Problem » Would you restate, exactly as they appear, the lines from the one containing "transition level above valence band (0/-1): 1.22" through the end of the data below?

Dataset extract »
--------------------------------

Values estimated by a neural network for known or invented materials (not first-principles results).

## Rb3VO3S [P21/m, monoclinic], bismuth dopant on a sulfur site (Bi_S)
ML-HSE06 results
remark: further charges may be stable
transition level above valence band (0/-1): 2.59 eV

## RbNaMoO4 [Cc, monoclinic], native oxygen interstitial (O_i)
ML-r²SCAN with HSE06 band edges results
remark: further charges may be stable
transition level above valence band (0/-1): 3.73 eV

## ScPtSb [F-43m, cubic], oxygen dopant on an antimony site (O_Sb)
ML-HSE06 results
remark: further charges may be stable
transition level above valence band (0/-1): 0.21 eV

## Sr3AlSb3 [Cmce, orthorhombic], magnesium dopant on an aluminum site (Mg_Al)
ML-HSE06 results
remark: further charges may be stable
transition level above valence band (0/-1): 0.02 eV

## BaWSeS2 [P21, monoclinic], tungsten vacancy (V_W)
ML-HSE06 results
remark: further charges may be stable
transition level above valence band (0/-1): 0.67 eV

## Lu2O3 [Ia-3], Zn on Lu's site
ML-HSE06 results
remark: further charges may be stable
transition level above valence band (0/-1): 0.83 eV

## Ca3Si4P6 [P21/m, monoclinic], boron dopant on a phosphorus site (B_P)
ML-HSE06 results
remark: further charges may be stable
transition level above valence band (0/-1): 0.35 eV

## CaAl2O4 [Pna21, orthorhombic], iron dopant on a calcium site (Fe_Ca)
ML-r²SCAN with HSE06 band edges results
remark: further charges may be stable
transition level above valence band (0/-1): 5.42 eV

## CsTiF4 [P4/nmm, tetragonal], selenium dopant on a fluorine site (Se_F)
ML-HSE06 results
remark: further charges may be stable
transition level above valence band (0/-1): 2.01 eV

## C16H14MnN3O4 [P-1, triclinic], boron dopant on a carbon site (B_C)
ML-HSE06 results
remark: further charges may be stable
transition level above valence band (0/-1): 1.67 eV

## BaZn2AlO4F [I4/mcm], O vacancy
ML-HSE06 results
remark: further charges may be stable
transition level above valence band (0/-1): 4.85 eV

## K7Mg9InSi3P14 [I-4m2, tetragonal], native phosphorus interstitial (P_i)
ML-DD-RSH-CAM results
remark: further charges may be stable
transition level above valence band (0/-1): 1.38 eV

## palmierite (K2Pb(SO4)2), thallium dopant on a lead site (Tl_Pb)
ML-r²SCAN with HSE06 band edges results
remark: further charges may be stable
transition level above valence band (0/-1): 1.84 eV

## SrMg3SiN4 [I41/a, tetragonal], carbon dopant on a nitrogen site (C_N)
ML-DD-RSH-CAM results
remark: further charges may be stable
transition level above valence band (0/-1): 2.12 eV

## C10H11NTe [P-1], interstitial N
ML-r²SCAN with HSE06 band edges results
remark: further charges may be stable
transition level above valence band (0/-1): 1.88 eV

## CdGaPS [R3m, rhombohedral], carbon dopant on a phosphorus site (C_P)
ML-DD-RSH-CAM results
remark: further charges may be stable
transition level above valence band (0/-1): 0.11 eV

## BaCd2(SbO4)2 [P21/c, monoclinic], nitrogen dopant on an oxygen site (N_O)
ML-HSE06 results
remark: further charges may be stable
transition level above valence band (0/-1): 2.18 eV

## Mg4ScSi2Bi3Se14 [P2/c, monoclinic], silicon-on-selenium antisite defect (Si_Se)
ML-HSE06 results
remark: further charges may be stable
transition level above valence band (0/-1): 1.22 eV

## Na3Ag3Mo2O6F6 [R-3, rhombohedral], tantalum dopant on a molybdenum site (Ta_Mo)
ML-DD-RSH-CAM results
remark: further charges may be stable
transition level above valence band (0/-1): 2.10 eV

## NbGa7Sb8 [F-43m], V on Ga's site
ML-r²SCAN with HSE06 band edges results
remark: further charges may be stable
transition level above valence band (0/-1): 0.56 eV

## Ga5P3Se3 [Pmm2, orthorhombic], nitrogen dopant on a selenium site (N_Se)
ML-r²SCAN with HSE06 band edges results
remark: further charges may be stable
transition level above valence band (0/-1): 0.32 eV

## Sr2Bi2O5 [P21/m, monoclinic], chlorine dopant on an oxygen site (Cl_O)
ML-HSE06 results
remark: further charges may be stable
transition level above valence band (0/-1): 2.94 eV

## CsTeSe3 [P21/c, monoclinic], nitrogen dopant on a selenium site (N_Se)
ML-r²SCAN+rVV10 with HSE06 band edges results
remark: further charges may be stable
transition level above valence band (0/-1): 0.23 eV

## AgZnInTe3 [Cm, monoclinic], antimony dopant on a tellurium site (Sb_Te)
ML-r²SCAN+rVV10 with HSE06 band edges results
remark: further charges may be stable
transition level above valence band (0/-1): 0.09 eV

--------------------------------

Task output »
transition level above valence band (0/-1): 1.22 eV

## Na3Ag3Mo2O6F6 [R-3, rhombohedral], tantalum dopant on a molybdenum site (Ta_Mo)
ML-DD-RSH-CAM results
remark: further charges may be stable
transition level above valence band (0/-1): 2.10 eV

## NbGa7Sb8 [F-43m], V on Ga's site
ML-r²SCAN with HSE06 band edges results
remark: further charges may be stable
transition level above valence band (0/-1): 0.56 eV

## Ga5P3Se3 [Pmm2, orthorhombic], nitrogen dopant on a selenium site (N_Se)
ML-r²SCAN with HSE06 band edges results
remark: further charges may be stable
transition level above valence band (0/-1): 0.32 eV

## Sr2Bi2O5 [P21/m, monoclinic], chlorine dopant on an oxygen site (Cl_O)
ML-HSE06 results
remark: further charges may be stable
transition level above valence band (0/-1): 2.94 eV

## CsTeSe3 [P21/c, monoclinic], nitrogen dopant on a selenium site (N_Se)
ML-r²SCAN+rVV10 with HSE06 band edges results
remark: further charges may be stable
transition level above valence band (0/-1): 0.23 eV

## AgZnInTe3 [Cm, monoclinic], antimony dopant on a tellurium site (Sb_Te)
ML-r²SCAN+rVV10 with HSE06 band edges results
remark: further charges may be stable
transition level above valence band (0/-1): 0.09 eV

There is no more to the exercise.